Goal of the exercise »
Look in the material below for the line with "1. tetragonal FrAuIBrCl" and the line with "9. triclinic CsFeSi2O6", then set down exactly those two lines and all lines between, nothing more.

Input for this task »
☆ ☆ ☆ ☆ ☆

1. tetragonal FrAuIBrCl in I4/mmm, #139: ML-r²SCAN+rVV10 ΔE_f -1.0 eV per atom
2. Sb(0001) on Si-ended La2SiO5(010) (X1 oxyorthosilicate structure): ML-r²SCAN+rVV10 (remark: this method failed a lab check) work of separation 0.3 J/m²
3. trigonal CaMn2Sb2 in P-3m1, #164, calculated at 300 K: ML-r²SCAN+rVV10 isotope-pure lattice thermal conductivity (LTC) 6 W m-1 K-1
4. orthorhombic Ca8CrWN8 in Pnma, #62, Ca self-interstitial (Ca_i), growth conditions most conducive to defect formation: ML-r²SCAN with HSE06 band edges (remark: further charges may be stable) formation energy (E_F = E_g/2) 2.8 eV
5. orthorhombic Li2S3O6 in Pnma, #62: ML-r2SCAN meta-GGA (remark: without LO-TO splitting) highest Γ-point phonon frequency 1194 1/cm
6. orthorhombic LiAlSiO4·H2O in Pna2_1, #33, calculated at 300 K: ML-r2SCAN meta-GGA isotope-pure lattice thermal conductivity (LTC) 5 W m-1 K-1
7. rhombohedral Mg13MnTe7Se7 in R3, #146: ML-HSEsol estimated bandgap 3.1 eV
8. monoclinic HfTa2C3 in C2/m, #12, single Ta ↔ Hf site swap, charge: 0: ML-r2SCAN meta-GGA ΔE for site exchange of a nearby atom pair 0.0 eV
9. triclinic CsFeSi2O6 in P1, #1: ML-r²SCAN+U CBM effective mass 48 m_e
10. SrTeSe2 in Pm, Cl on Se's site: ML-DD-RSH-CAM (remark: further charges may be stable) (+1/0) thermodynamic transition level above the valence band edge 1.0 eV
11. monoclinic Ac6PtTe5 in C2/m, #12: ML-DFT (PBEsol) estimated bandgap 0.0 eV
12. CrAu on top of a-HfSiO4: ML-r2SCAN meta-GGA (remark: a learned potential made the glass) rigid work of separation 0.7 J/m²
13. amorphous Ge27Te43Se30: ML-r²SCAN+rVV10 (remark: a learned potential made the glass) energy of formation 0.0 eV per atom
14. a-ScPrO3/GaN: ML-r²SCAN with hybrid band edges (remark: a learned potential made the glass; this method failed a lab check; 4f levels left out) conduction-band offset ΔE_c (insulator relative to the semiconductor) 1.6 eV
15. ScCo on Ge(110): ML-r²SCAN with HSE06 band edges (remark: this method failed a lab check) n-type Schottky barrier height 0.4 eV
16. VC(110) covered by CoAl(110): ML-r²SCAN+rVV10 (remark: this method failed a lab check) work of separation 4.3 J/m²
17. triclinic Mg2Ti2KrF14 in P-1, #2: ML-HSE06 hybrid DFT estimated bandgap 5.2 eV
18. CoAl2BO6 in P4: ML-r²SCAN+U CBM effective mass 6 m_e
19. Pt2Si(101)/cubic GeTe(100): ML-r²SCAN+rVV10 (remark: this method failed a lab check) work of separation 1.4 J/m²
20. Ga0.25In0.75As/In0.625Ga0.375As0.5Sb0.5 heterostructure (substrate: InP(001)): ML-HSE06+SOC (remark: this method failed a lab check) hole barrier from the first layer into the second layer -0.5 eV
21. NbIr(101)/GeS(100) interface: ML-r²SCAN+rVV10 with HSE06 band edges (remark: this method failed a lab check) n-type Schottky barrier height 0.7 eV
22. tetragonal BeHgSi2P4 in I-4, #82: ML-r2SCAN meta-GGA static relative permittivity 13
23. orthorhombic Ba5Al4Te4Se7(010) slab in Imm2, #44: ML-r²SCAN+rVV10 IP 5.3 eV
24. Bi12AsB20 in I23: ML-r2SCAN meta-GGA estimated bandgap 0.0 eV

☆ ☆ ☆ ☆ ☆

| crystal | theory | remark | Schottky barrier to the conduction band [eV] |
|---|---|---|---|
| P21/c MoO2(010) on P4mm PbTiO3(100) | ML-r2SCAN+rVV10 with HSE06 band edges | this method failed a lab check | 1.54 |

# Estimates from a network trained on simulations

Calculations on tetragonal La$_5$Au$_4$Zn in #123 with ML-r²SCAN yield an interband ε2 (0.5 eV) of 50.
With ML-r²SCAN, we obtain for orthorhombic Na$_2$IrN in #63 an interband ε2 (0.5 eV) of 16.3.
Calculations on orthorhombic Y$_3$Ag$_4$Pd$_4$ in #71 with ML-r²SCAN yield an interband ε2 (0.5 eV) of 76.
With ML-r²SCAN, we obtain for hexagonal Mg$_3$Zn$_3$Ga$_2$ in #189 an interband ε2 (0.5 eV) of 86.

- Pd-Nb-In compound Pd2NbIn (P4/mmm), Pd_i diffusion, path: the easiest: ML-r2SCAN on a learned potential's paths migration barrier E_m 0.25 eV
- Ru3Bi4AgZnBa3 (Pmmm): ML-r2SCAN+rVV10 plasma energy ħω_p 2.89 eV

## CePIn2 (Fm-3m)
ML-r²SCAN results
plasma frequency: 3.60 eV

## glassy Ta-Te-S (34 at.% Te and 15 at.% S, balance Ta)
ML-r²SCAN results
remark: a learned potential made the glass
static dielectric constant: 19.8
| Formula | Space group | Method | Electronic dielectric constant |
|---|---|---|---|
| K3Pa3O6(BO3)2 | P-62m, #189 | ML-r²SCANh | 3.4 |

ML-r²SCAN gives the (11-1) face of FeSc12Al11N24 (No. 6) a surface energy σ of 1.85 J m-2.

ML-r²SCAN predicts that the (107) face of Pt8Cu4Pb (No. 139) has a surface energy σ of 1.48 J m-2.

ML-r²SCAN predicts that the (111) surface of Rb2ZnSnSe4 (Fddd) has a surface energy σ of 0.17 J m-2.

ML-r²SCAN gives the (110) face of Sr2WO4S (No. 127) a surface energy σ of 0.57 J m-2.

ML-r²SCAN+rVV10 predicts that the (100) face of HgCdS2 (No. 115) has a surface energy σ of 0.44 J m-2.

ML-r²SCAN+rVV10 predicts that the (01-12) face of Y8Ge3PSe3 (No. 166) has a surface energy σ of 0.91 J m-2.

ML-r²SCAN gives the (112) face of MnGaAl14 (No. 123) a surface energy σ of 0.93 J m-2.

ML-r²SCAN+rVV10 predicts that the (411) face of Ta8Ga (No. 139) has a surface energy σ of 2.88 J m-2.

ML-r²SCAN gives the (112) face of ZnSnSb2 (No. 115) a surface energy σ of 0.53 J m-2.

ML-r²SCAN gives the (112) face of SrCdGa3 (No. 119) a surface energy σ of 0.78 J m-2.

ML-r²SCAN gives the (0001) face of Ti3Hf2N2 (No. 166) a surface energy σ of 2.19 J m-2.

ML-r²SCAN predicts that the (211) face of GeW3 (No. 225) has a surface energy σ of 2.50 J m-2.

☆ ☆ ☆ ☆ ☆

Finished exercise »
1. tetragonal FrAuIBrCl in I4/mmm, #139: ML-r²SCAN+rVV10 ΔE_f -1.0 eV per atom
2. Sb(0001) on Si-ended La2SiO5(010) (X1 oxyorthosilicate structure): ML-r²SCAN+rVV10 (remark: this method failed a lab check) work of separation 0.3 J/m²
3. trigonal CaMn2Sb2 in P-3m1, #164, calculated at 300 K: ML-r²SCAN+rVV10 isotope-pure lattice thermal conductivity (LTC) 6 W m-1 K-1
4. orthorhombic Ca8CrWN8 in Pnma, #62, Ca self-interstitial (Ca_i), growth conditions most conducive to defect formation: ML-r²SCAN with HSE06 band edges (remark: further charges may be stable) formation energy (E_F = E_g/2) 2.8 eV
5. orthorhombic Li2S3O6 in Pnma, #62: ML-r2SCAN meta-GGA (remark: without LO-TO splitting) highest Γ-point phonon frequency 1194 1/cm
6. orthorhombic LiAlSiO4·H2O in Pna2_1, #33, calculated at 300 K: ML-r2SCAN meta-GGA isotope-pure lattice thermal conductivity (LTC) 5 W m-1 K-1
7. rhombohedral Mg13MnTe7Se7 in R3, #146: ML-HSEsol estimated bandgap 3.1 eV
8. monoclinic HfTa2C3 in C2/m, #12, single Ta ↔ Hf site swap, charge: 0: ML-r2SCAN meta-GGA ΔE for site exchange of a nearby atom pair 0.0 eV
9. triclinic CsFeSi2O6 in P1, #1: ML-r²SCAN+U CBM effective mass 48 m_e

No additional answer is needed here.